REQUIRED ACTION:
The answer consists of one number: how many lines of the data below include the string "aluminum".

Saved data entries
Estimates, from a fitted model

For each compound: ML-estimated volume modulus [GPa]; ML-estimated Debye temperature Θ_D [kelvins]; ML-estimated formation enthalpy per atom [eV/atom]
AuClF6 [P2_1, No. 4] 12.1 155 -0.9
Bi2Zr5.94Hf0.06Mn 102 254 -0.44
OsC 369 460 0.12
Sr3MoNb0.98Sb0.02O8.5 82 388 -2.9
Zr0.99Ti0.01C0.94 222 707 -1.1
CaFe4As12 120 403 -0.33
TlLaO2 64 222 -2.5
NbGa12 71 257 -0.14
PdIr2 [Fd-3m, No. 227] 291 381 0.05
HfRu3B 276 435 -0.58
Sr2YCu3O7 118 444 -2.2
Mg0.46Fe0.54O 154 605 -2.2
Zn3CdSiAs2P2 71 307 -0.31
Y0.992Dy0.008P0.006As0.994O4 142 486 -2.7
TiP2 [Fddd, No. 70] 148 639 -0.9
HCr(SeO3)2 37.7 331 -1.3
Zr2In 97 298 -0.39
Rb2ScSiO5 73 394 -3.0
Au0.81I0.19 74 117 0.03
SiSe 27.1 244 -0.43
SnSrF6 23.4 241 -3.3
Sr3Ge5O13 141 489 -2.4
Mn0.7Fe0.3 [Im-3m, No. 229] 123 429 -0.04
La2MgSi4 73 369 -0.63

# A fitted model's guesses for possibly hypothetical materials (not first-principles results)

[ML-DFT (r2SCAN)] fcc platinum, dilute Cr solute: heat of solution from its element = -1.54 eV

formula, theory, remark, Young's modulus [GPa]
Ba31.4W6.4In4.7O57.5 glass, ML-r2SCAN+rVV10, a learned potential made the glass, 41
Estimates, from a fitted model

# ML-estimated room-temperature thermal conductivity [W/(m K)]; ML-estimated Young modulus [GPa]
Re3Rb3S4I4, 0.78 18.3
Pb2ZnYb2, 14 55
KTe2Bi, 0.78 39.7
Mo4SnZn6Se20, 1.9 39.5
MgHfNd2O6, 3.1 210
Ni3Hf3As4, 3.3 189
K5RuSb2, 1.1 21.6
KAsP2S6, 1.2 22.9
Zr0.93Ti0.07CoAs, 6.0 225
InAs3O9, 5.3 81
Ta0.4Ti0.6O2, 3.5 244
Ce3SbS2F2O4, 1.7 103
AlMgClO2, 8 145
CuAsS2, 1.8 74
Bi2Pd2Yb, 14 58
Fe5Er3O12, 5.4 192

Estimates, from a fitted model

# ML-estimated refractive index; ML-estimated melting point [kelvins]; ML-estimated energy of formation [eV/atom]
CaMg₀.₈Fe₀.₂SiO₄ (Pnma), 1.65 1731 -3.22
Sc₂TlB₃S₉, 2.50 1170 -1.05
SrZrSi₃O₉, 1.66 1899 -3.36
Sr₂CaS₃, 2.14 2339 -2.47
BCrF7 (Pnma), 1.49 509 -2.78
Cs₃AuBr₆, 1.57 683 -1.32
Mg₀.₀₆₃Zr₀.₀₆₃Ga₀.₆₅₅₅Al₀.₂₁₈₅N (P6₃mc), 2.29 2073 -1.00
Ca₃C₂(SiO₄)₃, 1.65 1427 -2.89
---
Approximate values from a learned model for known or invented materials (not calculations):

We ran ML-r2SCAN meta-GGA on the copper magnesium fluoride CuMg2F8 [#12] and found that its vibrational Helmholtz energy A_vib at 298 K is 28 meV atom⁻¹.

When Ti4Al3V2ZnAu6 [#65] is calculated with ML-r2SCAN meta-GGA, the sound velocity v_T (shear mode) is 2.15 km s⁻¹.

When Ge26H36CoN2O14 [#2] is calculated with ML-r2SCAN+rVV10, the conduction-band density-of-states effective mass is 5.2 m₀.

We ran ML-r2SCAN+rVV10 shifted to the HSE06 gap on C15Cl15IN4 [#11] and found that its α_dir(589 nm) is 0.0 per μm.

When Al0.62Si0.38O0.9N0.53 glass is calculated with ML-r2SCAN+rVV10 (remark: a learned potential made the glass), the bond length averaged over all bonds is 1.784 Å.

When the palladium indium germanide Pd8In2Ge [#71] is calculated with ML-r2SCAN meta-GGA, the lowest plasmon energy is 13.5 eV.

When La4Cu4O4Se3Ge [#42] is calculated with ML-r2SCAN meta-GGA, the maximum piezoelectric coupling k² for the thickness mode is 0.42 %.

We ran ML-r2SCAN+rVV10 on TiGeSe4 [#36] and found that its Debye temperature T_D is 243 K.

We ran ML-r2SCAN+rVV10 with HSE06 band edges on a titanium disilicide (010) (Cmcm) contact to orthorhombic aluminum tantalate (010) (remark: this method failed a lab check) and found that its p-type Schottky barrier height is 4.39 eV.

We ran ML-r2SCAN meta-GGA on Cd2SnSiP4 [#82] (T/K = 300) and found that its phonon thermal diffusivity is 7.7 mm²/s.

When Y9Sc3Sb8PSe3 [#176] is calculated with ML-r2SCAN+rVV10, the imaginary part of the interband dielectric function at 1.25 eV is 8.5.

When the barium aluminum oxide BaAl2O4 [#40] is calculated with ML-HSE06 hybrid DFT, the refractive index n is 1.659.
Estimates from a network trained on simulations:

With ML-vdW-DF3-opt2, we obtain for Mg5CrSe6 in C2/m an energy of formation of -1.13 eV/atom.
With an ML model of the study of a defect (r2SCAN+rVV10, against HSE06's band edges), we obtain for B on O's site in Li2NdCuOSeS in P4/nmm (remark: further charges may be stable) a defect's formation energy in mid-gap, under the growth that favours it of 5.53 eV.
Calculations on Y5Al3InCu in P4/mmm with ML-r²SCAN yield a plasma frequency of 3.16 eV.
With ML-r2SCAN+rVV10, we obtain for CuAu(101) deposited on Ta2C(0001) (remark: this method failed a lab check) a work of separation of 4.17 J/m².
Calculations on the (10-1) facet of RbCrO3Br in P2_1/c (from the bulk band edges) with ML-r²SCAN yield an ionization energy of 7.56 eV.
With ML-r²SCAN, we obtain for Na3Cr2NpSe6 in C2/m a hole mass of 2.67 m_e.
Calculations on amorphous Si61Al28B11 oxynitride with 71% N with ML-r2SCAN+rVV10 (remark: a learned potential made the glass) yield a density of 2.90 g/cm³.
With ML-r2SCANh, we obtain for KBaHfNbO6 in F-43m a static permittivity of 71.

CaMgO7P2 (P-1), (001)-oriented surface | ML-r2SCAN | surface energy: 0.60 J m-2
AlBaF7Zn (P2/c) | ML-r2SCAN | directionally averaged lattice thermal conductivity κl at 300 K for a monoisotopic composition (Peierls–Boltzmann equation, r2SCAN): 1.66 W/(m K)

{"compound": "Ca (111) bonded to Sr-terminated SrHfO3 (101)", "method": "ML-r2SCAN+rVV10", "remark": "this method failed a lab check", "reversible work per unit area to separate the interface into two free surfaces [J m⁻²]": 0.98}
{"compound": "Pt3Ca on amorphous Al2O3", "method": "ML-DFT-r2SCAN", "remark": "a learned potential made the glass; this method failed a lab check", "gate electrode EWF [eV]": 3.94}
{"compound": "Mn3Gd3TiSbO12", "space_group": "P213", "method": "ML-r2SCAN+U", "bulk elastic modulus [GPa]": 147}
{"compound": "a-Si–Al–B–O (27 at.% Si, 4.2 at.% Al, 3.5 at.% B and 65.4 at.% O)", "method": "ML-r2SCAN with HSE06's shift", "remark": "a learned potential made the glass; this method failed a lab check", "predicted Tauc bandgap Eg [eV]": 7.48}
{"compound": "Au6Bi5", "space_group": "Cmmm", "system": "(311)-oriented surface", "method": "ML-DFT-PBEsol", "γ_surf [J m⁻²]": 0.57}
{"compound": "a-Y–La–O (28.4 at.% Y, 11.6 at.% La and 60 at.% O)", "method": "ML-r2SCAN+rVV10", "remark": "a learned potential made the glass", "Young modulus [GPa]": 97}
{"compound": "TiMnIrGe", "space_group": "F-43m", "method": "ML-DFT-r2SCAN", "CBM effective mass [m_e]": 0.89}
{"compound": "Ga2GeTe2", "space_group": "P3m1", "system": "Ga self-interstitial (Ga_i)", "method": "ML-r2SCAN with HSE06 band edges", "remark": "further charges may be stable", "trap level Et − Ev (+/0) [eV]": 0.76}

PROBLEM SOLUTION:
2